_Your goal:_
Exactly as written, transcribe the lines that run from the one containing "hexagonal YSi2(11-20)/cubic NiSi2(110)" to the end of the records below.

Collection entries
══════
Estimates for ideal, clean interfaces

Crystal & Method & Remark & Work of interfacial separation [J m-2] \\
\hline
hexagonal SrAg5(0001)/hexagonal Hf(0001) interface & surrogate r²SCAN+rVV10 & - & 3.14 \\
P63/mmc AuSn(10-10) on P-3m1 BaMg2P2(10-11) & surrogate r²SCAN+rVV10 & this method failed a lab check: work of separation & 0.87 \\
I4/mmm In(101) on P63/mmc Ti3Al(0001) & surrogate r²SCAN+rVV10 & - & 2.53 \\
hexagonal TaGe2(10-11)/cubic K2Se(111) interface & surrogate r²SCAN+rVV10 & this method failed a lab check: work of separation & 0.5 \\
Fm-3m ScAs(100) on Fm-3m ErSb(100) & surrogate r²SCAN+rVV10 & - & 0.87 \\
orthorhombic KAs(001)/cubic Ge(100) interface & surrogate r²SCAN+rVV10 & - & 0.72 \\
Fm-3m Rh(111) on P63/mcm Hf5Ge3(0001) & surrogate r²SCAN+rVV10 & - & 4.52 \\
cubic Na(111)/cubic LaSn3(111) interface & surrogate r²SCAN+rVV10 & - & 0.84 \\
cubic V(110)/orthorhombic Sr3As4(010) interface & surrogate r²SCAN+rVV10 & this method failed a lab check: work of separation & 2.75 \\
tetragonal Sr3Ti2O7(001)/tetragonal SrO2(001) interface & surrogate r²SCAN+rVV10 & - & 0.55 \\
hexagonal YSi2(11-20)/cubic NiSi2(110) interface & surrogate r²SCAN+rVV10 & - & 1.46 \\
tetragonal V3B2(100)/tetragonal ZnGeAs2(110) interface & surrogate r²SCAN+rVV10 & this method failed a lab check: work of separation & 2.67 \\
══════
_Task solution:_
hexagonal YSi2(11-20)/cubic NiSi2(110) interface & surrogate r²SCAN+rVV10 & - & 1.46 \\
tetragonal V3B2(100)/tetragonal ZnGeAs2(110) interface & surrogate r²SCAN+rVV10 & this method failed a lab check: work of separation & 2.67 \\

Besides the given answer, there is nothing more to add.